_Exercise directions_: After locating the line that contains "At the PBEsol level, RuNiGe2" in the data below, set down exactly that line and each one after it through the line that contains "According to PBEsol, Hf2CO", and nothing more.

_Recorded information_:
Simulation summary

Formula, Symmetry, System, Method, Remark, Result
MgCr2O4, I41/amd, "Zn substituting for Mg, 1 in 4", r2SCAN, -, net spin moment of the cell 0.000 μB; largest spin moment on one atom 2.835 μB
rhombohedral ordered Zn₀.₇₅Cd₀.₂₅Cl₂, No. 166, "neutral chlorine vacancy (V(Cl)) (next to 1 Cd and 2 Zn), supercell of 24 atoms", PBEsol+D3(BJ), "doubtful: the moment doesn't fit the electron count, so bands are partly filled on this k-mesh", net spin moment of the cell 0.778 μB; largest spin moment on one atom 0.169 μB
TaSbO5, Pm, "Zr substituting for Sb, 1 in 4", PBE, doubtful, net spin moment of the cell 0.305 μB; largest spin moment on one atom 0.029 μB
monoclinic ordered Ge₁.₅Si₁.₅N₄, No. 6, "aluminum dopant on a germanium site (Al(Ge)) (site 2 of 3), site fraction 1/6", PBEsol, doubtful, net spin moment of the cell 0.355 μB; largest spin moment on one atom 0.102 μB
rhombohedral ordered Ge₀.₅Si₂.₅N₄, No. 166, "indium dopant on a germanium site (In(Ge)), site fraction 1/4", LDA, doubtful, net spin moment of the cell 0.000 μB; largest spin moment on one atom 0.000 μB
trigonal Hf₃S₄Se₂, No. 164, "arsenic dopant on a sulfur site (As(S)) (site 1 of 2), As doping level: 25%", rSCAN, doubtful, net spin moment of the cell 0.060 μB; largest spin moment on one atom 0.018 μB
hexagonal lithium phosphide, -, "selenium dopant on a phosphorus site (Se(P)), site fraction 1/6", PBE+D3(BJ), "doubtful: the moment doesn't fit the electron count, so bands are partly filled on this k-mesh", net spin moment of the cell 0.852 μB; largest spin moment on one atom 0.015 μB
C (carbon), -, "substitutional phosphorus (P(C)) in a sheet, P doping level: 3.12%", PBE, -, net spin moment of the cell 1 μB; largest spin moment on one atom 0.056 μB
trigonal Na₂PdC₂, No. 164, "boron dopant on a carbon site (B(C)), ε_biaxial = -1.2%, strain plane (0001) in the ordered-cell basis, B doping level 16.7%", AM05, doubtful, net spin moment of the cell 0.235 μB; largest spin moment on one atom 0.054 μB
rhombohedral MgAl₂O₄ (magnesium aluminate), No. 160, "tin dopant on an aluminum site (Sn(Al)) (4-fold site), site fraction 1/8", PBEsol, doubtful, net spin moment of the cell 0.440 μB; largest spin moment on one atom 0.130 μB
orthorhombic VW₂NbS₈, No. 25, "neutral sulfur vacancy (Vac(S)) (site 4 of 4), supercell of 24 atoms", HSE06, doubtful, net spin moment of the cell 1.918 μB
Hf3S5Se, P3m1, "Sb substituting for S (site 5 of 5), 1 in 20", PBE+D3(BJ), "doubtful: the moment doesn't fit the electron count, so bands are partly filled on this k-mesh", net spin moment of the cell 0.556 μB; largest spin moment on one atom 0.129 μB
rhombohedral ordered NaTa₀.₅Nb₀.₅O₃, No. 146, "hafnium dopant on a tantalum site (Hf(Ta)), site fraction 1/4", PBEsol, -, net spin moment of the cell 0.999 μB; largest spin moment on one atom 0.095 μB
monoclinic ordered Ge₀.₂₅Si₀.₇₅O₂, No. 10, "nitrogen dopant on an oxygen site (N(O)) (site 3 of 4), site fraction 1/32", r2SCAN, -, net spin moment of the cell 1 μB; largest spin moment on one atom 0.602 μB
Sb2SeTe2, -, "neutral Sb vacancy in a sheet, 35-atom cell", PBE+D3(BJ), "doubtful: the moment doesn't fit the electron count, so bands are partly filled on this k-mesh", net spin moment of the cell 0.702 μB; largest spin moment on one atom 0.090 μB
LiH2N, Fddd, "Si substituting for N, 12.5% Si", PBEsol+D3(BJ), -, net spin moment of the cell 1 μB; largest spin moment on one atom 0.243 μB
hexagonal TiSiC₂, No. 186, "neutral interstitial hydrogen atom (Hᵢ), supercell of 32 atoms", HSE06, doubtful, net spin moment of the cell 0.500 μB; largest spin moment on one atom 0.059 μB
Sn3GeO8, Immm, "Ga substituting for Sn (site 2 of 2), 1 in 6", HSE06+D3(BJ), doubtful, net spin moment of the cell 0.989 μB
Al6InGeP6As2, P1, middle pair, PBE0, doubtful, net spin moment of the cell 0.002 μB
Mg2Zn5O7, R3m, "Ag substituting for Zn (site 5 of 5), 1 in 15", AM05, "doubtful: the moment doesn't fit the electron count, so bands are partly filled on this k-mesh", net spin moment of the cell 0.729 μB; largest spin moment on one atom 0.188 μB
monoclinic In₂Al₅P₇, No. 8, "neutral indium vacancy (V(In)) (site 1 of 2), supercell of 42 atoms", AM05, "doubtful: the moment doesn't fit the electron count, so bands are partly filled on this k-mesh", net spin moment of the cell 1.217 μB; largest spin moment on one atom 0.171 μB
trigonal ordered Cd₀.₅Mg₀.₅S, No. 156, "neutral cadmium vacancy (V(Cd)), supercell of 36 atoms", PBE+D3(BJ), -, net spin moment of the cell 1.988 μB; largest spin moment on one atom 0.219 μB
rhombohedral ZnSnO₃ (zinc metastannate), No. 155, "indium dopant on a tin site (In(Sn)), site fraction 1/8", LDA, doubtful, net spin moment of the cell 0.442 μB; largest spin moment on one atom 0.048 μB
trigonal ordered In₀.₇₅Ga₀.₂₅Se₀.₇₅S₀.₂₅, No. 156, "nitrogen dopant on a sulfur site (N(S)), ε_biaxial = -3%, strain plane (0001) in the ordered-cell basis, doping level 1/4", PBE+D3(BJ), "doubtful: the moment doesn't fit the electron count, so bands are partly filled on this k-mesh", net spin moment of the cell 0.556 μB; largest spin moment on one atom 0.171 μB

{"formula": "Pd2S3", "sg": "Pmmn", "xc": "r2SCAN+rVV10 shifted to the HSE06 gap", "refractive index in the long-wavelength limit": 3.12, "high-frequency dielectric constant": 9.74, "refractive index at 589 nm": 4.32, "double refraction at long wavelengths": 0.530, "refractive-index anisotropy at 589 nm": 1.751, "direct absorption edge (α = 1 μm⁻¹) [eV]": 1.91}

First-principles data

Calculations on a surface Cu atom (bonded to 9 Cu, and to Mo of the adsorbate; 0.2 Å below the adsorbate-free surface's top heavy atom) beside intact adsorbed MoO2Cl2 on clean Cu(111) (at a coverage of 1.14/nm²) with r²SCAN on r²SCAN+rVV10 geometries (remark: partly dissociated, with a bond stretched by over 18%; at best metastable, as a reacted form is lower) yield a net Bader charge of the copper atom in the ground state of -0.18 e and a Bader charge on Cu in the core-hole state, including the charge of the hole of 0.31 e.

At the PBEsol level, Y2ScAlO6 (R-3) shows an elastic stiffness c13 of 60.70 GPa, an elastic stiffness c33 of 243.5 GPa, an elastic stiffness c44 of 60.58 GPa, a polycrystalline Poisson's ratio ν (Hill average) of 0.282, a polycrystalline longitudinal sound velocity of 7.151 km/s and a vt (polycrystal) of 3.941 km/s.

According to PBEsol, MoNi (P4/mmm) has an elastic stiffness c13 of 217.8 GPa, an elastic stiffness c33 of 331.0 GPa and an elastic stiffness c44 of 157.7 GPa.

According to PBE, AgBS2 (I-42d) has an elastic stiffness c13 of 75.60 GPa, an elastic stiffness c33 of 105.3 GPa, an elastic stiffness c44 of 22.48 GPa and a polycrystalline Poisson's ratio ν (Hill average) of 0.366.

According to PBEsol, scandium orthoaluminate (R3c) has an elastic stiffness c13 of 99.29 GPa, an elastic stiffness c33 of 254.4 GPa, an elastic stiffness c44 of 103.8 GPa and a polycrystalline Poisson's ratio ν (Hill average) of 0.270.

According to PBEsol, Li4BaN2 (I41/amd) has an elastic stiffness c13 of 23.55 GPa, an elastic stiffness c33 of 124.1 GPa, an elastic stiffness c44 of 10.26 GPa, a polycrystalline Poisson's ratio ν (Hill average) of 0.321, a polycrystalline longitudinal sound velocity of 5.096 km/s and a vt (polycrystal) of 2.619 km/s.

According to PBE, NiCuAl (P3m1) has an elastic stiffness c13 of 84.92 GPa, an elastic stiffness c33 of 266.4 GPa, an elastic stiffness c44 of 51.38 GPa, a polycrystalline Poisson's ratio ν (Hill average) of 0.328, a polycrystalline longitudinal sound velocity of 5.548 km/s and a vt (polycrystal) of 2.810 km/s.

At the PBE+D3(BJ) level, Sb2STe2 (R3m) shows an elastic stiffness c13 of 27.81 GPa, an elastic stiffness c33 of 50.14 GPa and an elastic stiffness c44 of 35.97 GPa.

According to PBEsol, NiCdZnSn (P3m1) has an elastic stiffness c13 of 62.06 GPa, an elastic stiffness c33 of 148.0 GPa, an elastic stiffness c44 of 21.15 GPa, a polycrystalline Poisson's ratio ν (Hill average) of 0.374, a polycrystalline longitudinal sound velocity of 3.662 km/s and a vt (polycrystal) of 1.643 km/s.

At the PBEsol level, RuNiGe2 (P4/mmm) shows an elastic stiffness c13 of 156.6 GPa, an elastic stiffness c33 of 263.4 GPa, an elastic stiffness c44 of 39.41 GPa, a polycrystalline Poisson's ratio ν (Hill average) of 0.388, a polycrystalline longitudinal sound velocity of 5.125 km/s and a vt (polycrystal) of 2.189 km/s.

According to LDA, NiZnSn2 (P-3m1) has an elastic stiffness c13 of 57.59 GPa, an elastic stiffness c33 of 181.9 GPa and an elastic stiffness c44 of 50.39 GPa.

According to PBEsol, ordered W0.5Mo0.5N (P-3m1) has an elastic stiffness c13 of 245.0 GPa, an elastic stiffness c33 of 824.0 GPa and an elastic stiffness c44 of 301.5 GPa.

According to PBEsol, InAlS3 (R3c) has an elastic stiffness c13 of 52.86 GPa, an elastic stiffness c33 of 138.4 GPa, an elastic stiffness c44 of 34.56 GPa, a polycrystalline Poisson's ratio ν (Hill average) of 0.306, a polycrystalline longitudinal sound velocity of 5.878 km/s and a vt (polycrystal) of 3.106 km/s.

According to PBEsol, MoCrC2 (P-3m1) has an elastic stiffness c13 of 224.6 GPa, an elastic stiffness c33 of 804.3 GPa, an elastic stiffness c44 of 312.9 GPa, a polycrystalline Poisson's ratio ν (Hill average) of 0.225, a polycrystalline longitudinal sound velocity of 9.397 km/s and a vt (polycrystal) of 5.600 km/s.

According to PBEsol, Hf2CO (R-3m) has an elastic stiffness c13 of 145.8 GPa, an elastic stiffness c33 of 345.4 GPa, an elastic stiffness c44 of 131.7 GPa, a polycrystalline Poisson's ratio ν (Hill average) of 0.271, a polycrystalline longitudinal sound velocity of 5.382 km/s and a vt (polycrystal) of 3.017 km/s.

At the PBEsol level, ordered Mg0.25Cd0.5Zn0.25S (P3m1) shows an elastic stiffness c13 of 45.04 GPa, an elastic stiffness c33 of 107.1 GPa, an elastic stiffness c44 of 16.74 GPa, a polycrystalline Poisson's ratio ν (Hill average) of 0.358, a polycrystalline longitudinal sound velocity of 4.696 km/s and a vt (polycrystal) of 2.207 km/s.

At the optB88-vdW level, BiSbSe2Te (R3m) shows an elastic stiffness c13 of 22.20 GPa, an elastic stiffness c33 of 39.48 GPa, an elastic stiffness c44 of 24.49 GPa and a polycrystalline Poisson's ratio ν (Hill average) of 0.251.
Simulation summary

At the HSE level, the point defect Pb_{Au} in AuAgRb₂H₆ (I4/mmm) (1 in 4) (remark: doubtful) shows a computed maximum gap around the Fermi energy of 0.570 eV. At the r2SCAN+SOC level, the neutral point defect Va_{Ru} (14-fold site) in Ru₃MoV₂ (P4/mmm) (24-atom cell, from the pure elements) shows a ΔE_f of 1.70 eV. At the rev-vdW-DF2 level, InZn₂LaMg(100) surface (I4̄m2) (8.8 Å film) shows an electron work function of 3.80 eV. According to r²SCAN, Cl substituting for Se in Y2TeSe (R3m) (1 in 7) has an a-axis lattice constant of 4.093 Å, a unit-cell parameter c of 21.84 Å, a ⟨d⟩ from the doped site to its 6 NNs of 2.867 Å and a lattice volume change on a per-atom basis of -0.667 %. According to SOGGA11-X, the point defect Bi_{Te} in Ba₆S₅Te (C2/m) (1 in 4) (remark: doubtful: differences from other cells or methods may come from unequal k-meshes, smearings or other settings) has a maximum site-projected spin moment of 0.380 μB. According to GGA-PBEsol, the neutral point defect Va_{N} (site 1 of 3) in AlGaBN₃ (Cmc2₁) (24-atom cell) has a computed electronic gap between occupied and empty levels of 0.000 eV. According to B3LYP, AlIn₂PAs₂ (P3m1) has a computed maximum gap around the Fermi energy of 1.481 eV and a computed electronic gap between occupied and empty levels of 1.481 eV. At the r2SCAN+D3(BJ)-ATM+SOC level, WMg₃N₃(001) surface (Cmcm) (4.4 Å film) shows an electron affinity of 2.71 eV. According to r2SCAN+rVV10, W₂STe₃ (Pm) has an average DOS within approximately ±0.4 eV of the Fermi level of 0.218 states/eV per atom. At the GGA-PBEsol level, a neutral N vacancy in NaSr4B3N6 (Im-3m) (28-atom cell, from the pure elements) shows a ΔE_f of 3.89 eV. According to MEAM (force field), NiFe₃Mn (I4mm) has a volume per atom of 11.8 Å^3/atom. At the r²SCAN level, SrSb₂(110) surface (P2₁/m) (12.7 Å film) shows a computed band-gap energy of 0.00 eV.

_Answer box_:
At the PBEsol level, RuNiGe2 (P4/mmm) shows an elastic stiffness c13 of 156.6 GPa, an elastic stiffness c33 of 263.4 GPa, an elastic stiffness c44 of 39.41 GPa, a polycrystalline Poisson's ratio ν (Hill average) of 0.388, a polycrystalline longitudinal sound velocity of 5.125 km/s and a vt (polycrystal) of 2.189 km/s.

According to LDA, NiZnSn2 (P-3m1) has an elastic stiffness c13 of 57.59 GPa, an elastic stiffness c33 of 181.9 GPa and an elastic stiffness c44 of 50.39 GPa.

According to PBEsol, ordered W0.5Mo0.5N (P-3m1) has an elastic stiffness c13 of 245.0 GPa, an elastic stiffness c33 of 824.0 GPa and an elastic stiffness c44 of 301.5 GPa.

According to PBEsol, InAlS3 (R3c) has an elastic stiffness c13 of 52.86 GPa, an elastic stiffness c33 of 138.4 GPa, an elastic stiffness c44 of 34.56 GPa, a polycrystalline Poisson's ratio ν (Hill average) of 0.306, a polycrystalline longitudinal sound velocity of 5.878 km/s and a vt (polycrystal) of 3.106 km/s.

According to PBEsol, MoCrC2 (P-3m1) has an elastic stiffness c13 of 224.6 GPa, an elastic stiffness c33 of 804.3 GPa, an elastic stiffness c44 of 312.9 GPa, a polycrystalline Poisson's ratio ν (Hill average) of 0.225, a polycrystalline longitudinal sound velocity of 9.397 km/s and a vt (polycrystal) of 5.600 km/s.

According to PBEsol, Hf2CO (R-3m) has an elastic stiffness c13 of 145.8 GPa, an elastic stiffness c33 of 345.4 GPa, an elastic stiffness c44 of 131.7 GPa, a polycrystalline Poisson's ratio ν (Hill average) of 0.271, a polycrystalline longitudinal sound velocity of 5.382 km/s and a vt (polycrystal) of 3.017 km/s.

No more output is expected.